Collect each line of the entries that holds the string "unit".

→ **Data for analysis**

%%

# Neural-network predictions (not first-principles results)

According to ML-HSE06, triclinic Ag6 Cd3 S2 Se4 Sn3 Te6 (#2) has an estimated band gap of 0.84 eV.
At the ML-r²SCAN level, the rhombohedral Cd1 N2 Zr1 (0001) surface (#166) shows an E_vac − E_VBM of 4.27 eV.
According to ML-r2SCAN with HSE06's shift, melt-quenched amorphous Sr45Sb22S21Ag12 (remark: a learned potential made the glass; this method failed a lab check) has an estimated optical band gap (Tauc) of 1.58 eV.
According to ML-r2SCAN with HSE06 band edges, a S-on-N substitution (S_N) in orthorhombic B1 La2 N3 (#63) (in the growth that favours it most) (remark: further charges may be stable) has a defect formation energy E^f for a mid-gap Fermi level of 1.38 eV.
According to ML-DD-RSH-CAM, an Al vacancy (V_Al) in tetragonal Al4 Sb2 Sn1 Te1 (#121) (remark: further charges may be stable) has a trap level Et − Ev (0/-1) of 0.49 eV.
At the ML-r²SCAN level, orthorhombic Ni1 Ru6 Ta5 (#71) shows a ΔEf of -0.38 eV/atom.
At the ML-r2SCAN+rVV10 level, bilayer NbSe4I (remark: this method failed a lab check) shows a separation energy per unit area of 0.269 J m-2.
According to ML-r²SCAN, cubic Ir1 Nb6 Sn1 (#200) has a bare plasma frequency ωpl of 3.09 eV.
According to ML-r2SCAN+rVV10, melt-quenched amorphous Ga18Te57S25 (remark: a learned potential made the glass) has a Young's modulus E of 23.5 GPa.
According to ML-r²SCAN, a neutral Si vacancy in Ga3Si (P-4m2) (Si-rich) has an E_form of 1.22 eV.
At the ML-r²SCAN level, Cs6MnCrH11 (Cmc21) shows an estimated band gap of 1.07 eV.
According to ML-r2SCAN+rVV10, hexagonal Be1 Cd1 Te2 (#189) has an electron band mass of 0.40 m₀.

At the ML-DFT-r2SCAN level, a CuTa gate electrode on ZrO2, with 2 O/nm² at the interface (remark: a learned potential made the glass) shows a rigid work of separation of 3.1 J/m2.

According to ML-r²SCAN+rVV10, amorphous Si57B22Al21 oxynitride with 54% N (remark: a learned potential made the glass) has a mass per unit volume of 2.7 g/cm³.

According to an ML model of a dielectric-dependent hybrid + SOC, LaAl0.75Lu0.25O3/NaTaO3 on SrTiO3(001) (remark: this method failed a lab check) has a band offset CBM(NaTaO3) − CBM(LaAl0.75Lu0.25O3) of -2.1 eV.

According to ML-r²SCAN+rVV10, the CoAl(110)/KCl(001) interface (remark: this method failed a lab check) has a W_sep of 0.3 J/m2.

At the ML-DFT-r2SCAN level, MgHf2Os in P-6m2 shows an unscreened plasma frequency of 3.5 eV.

According to ML-DFT-r2SCAN, a Ga3Ti gate electrode on SiO2 (remark: a learned potential made the glass; this method failed a lab check) has an EWF of 4.3 eV.

At the ML-r²SCAN+rVV10 with HSE06 band edges level, monolayer GeS on Sb(0001) (remark: this method failed a lab check) shows a barrier height ΦBn of 1.2 eV.

According to ML-r²SCAN+rVV10 with HSE06 band edges, Ir(001) on SiC(10−10) (4H structure) has a barrier height ΦBn of 1.9 eV.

Task: estimate the ML-r2SCAN+rVV10 result for the AgMg(110)/rock salt-type TaN(110) interface (remark: this method failed a lab check).
Answer: W_sep 2.57 J/m2

Task: estimate the ML-hybrid DFT (HSE06) result for a S substitutional on N (S_N) in rhombohedral Ba₂MgC₆O₆N₆ (space group R3̄) (remark: further charges may be stable).
Answer: (0/-) acceptor level above the valence band 5.05 eV

Q: What does ML-r2SCAN+U+rVV10 give for NiZrCl6 (space group P-31m)?
A: The formation energy is -1.67 eV atom⁻¹.

Task: estimate the ML model of a learned potential result for a-Si₀.₅₂Mg₀.₂₄Sc₀.₂₄OxNy (N/(N+O) = 0.22).
Answer: ρ 2.95 g/cc

Task: estimate the ML-r2SCAN+rVV10 result for a-Al₁₆Ge₅₀S₁₆Se₁₈ (remark: a learned potential made the glass).
Answer: energy of formation -0.35 eV atom⁻¹

Q: What does ML-DFT (r2SCAN) give for amorphous SiO2/HfO2 with an oxide layer of 50% Ba and 50% Po (remark: a learned potential made the glass; this method failed a lab check; the HfO2 is largely crystalline)?
A: The threshold-voltage change (ΔV_TH) is -1.226 V.

Q: What does ML-DFT (r2SCAN) give for a neutral In monovacancy (V_In) in orthorhombic Sr₃Cu₂In₃ (space group Cmcm) (In-rich)?
A: The defect formation energy is 1.28 eV.

Task: estimate the ML-DFT (r2SCAN) result for a (110)-oriented tetragonal MnGa surface (space group P4/mmm).
Answer: work function 4.36 eV

Task: estimate the ML-r2SCAN+rVV10 result for ScTaO₄(110)/MgO₂H₂(0001) (remark: this method failed a lab check).
Answer: W_sep 0.75 J/m2

Task: estimate the ML-DFT (r2SCAN) result for a (110)-oriented monoclinic AcNbS₄ surface (space group P2₁/c).
Answer: ionization energy 6.32 eV

Q: What does an ML model of a dielectric-dependent hybrid with spin–orbit coupling give for the SrHfO₃/PbZr₀.₅Sn₀.₅O₃ interface on BaHf₀.₇₅Ge₀.₂₅O₃(001) (remark: this method failed a lab check)?
A: The conduction band offset (PbZr₀.₅Sn₀.₅O₃ relative to SrHfO₃) is -1.94 eV.

Q: What does ML-DFT (r2SCAN) give for a (110)-oriented cubic Y₂PtTe₂ surface (space group Pn3̄m)?
A: The work function is 3.72 eV.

Crystal	Symmetry	Case	Theory	Remark	Result
Be in Co at 550 K	-	-	ML-DFT (r2SCAN)	-	free energy of segregation to grain boundaries -0.32 eV
crystalline V3HfN4 on amorphous ZrO2	-	-	ML-DFT (r2SCAN)	a learned potential made the glass; this method failed a lab check	effective work function 3.66 eV
GaW on amorphous HfO2 with 4.5 O/nm² between them	-	-	ML-DFT (r2SCAN)	a learned potential made the glass	unrelaxed work of separation 2.46 J/m²
Ba2Pt(OH)8	P21/c	-	ML-DFT (r2SCAN)	-	electronic permittivity 3.19
film of F-43m TaRuSb(110) on F-43m SiC(110)	-	-	ML-r2SCAN+rVV10 with HSE06 band edges	-	valence offset (film less substrate) 1.07 eV
cesium trifluorozincate	P63/mmc, #194	-	ML-hybrid DFT (HSE06)	-	electronic permittivity 2.35
GaTi–HfSiO4 interface	-	-	ML-DFT (r2SCAN)	a learned potential made the glass	unrelaxed work of separation 1.20 J/m²
CrRuF4	I4/mcm, #140	-	ML-r2SCAN+U	-	shear modulus 33.7 GPa
In5Cr3S12	C2/m, #12	indium vacancy (VIn), at the chemical potential limit most favorable to the defect	ML-r2SCAN with HSE06 band edges	further charges may be stable	formation energy with Fermi level in mid gap 1.58 eV
SnRh3C	Pm-3m, #221	(100) surface plane	ML-DFT (r2SCAN)	-	surface energy 1.19 J/m2
Li5Te4	P21/c, #14	(10-3) surface plane	ML-r2SCAN+rVV10	-	surface energy 0.35 J/m2
Ca2Si4Sb3O2	I4/mmm, #139	-	ML-r2SCAN+rVV10	-	plasma frequency 3.01 eV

ML-DFT (r2SCAN) gives Au21Ge2B6 in #225 an estimated energy gap of 0.0 eV.
ML-hybrid DFT (HSE06) gives a S vacancy defect in AlCd7In3Cu14Ge7S34 in #77 (remark: further charges may be stable) a (0/−) charge transition level above the VBM of 1.5 eV.
ML-DFT (r2SCAN) gives the (11-20) surface of Be2InGaO5 in P63/mmc (from the bulk band edges) a VBM depth below vacuum of 6.6 eV.
an ML model of the study of a defect (r2SCAN+rVV10, against HSE06's band edges, with one trapped carrier's self-interaction removed) gives As on S's site in BaSnSeS in P21/c (remark: further charges may be stable) an E_form (mid-gap Fermi level, growth conditions favoring the defect) of 0.6 eV.
ML-r2SCAN+rVV10 predicts that V2SnI3Br3 in P-1 has a conduction-band effective mass of 1.6 mₑ.
ML-evGW0 predicts that Zr2InSiSe4S4 in P-1 has an estimated energy gap of 1.8 eV.
ML-hybrid DFT (HSE06) gives BiRhI2Br4 in #148 an estimated energy gap of 2.2 eV.
ML-DFT (r2SCAN) predicts that the (10-14) facet of Ca3Ag4 in #148 has a work function φ of 3.0 eV.
ML-DFT (r2SCAN) predicts that the (01-1) facet of BiNbMnO6 in #2 has a VBM depth below vacuum of 6.4 eV.
ML-r2SCAN+rVV10 gives H13C12N3O4 in #4 an estimated energy gap of 2.5 eV.
ML-DFT (r2SCAN) gives the (121) facet of AlSc9 in #83 a work function φ of 3.6 eV.
ML-r2SCAN+rVV10 with HSE06 band edges predicts that NbSe2(0001) on BaTe3(001) (remark: this method failed a lab check) has an electron Schottky barrier of 0.6 eV.
ML-DFT (r2SCAN) predicts that glassy Ba0.42Y0.22Ti0.2Si0.16O1.47 (remark: a learned potential made the glass) has a low-frequency dielectric constant of 15.
ML-DFT (r2SCAN) predicts that Nb3Ga in Pm-3n has a ΔHf of -0.2 eV atom⁻¹.
ML-HSE06+SOC gives the In0.0625Al0.9375As0.625P0.375/In0.3125Al0.5Ga0.1875P heterojunction, coherently strained to (001)-oriented GaAs (remark: this method failed a lab check) a band offset CBM(In0.3125Al0.5Ga0.1875P) − CBM(In0.0625Al0.9375As0.625P0.375) of 0.1 eV.
ML-DFT (r2SCAN) predicts that melt-quenched amorphous Zr0.51Ta0.49 (remark: a learned potential made the glass) has an energy of formation ΔEf of 0.2 eV atom⁻¹.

%%

→ **Finished task**
At the ML-r2SCAN+rVV10 level, bilayer NbSe4I (remark: this method failed a lab check) shows a separation energy per unit area of 0.269 J m-2.
According to ML-r²SCAN+rVV10, amorphous Si57B22Al21 oxynitride with 54% N (remark: a learned potential made the glass) has a mass per unit volume of 2.7 g/cm³.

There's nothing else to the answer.